» **What you should do**
Be exact. Print each record as it stands.

» **Supplied data**
First-principles data

formula  symmetry  theory  formation energy [eV/atom]  measured
Gd3Si2S8Cl  C2/c  r2SCAN  -1.71  -
Rb4K2BiAs  P-6m2  r2SCAN+rVV10  -0.46  -
LiSrP  P-6m2  r2SCAN  -1.07  -
rubidium bisulfide  P21/m  r2SCAN+rVV10  -0.92  RbSH (R-3m): formation enthalpy = -62.4 kcal/mol, or -0.902 eV/atom (298 K)
CrNi12Ga3  P4/mmm  r2SCAN  -0.21  -
Sr2Pd3Cu  R-3m  r2SCAN  -0.54  -
Ti2TaNb3  P-1  r2SCAN  0.04  -
CuNi3Se8  C2/m  r2SCAN  -0.24  -
Ca2Cu4GaSi3  P-4m2  r2SCAN  -0.38  -
Zr5NbN6  C2/m  r2SCAN  -1.81  -
Cu2NpIrO8  Cmmm  r2SCAN+U  -1.52  -
MnCu2Au2  C2/m  r2SCAN  -0.14  -
La2NiCu3As4  P-4m2  r2SCAN  -0.77  -
Cu2BSe3  Cmc21  r2SCAN  -0.20  -
Ti3SeBr7  P3  r2SCAN+U+rVV10  -1.39  -
RbK3Cd2Sn2  Pm  r2SCAN  -0.29  -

» **Response area**
First-principles data

formula  symmetry  theory  formation energy [eV/atom]  measured
Gd3Si2S8Cl  C2/c  r2SCAN  -1.71  -
Rb4K2BiAs  P-6m2  r2SCAN+rVV10  -0.46  -
LiSrP  P-6m2  r2SCAN  -1.07  -
rubidium bisulfide  P21/m  r2SCAN+rVV10  -0.92  RbSH (R-3m): formation enthalpy = -62.4 kcal/mol, or -0.902 eV/atom (298 K)
CrNi12Ga3  P4/mmm  r2SCAN  -0.21  -
Sr2Pd3Cu  R-3m  r2SCAN  -0.54  -
Ti2TaNb3  P-1  r2SCAN  0.04  -
CuNi3Se8  C2/m  r2SCAN  -0.24  -
Ca2Cu4GaSi3  P-4m2  r2SCAN  -0.38  -
Zr5NbN6  C2/m  r2SCAN  -1.81  -
Cu2NpIrO8  Cmmm  r2SCAN+U  -1.52  -
MnCu2Au2  C2/m  r2SCAN  -0.14  -
La2NiCu3As4  P-4m2  r2SCAN  -0.77  -
Cu2BSe3  Cmc21  r2SCAN  -0.20  -
Ti3SeBr7  P3  r2SCAN+U+rVV10  -1.39  -
RbK3Cd2Sn2  Pm  r2SCAN  -0.29  -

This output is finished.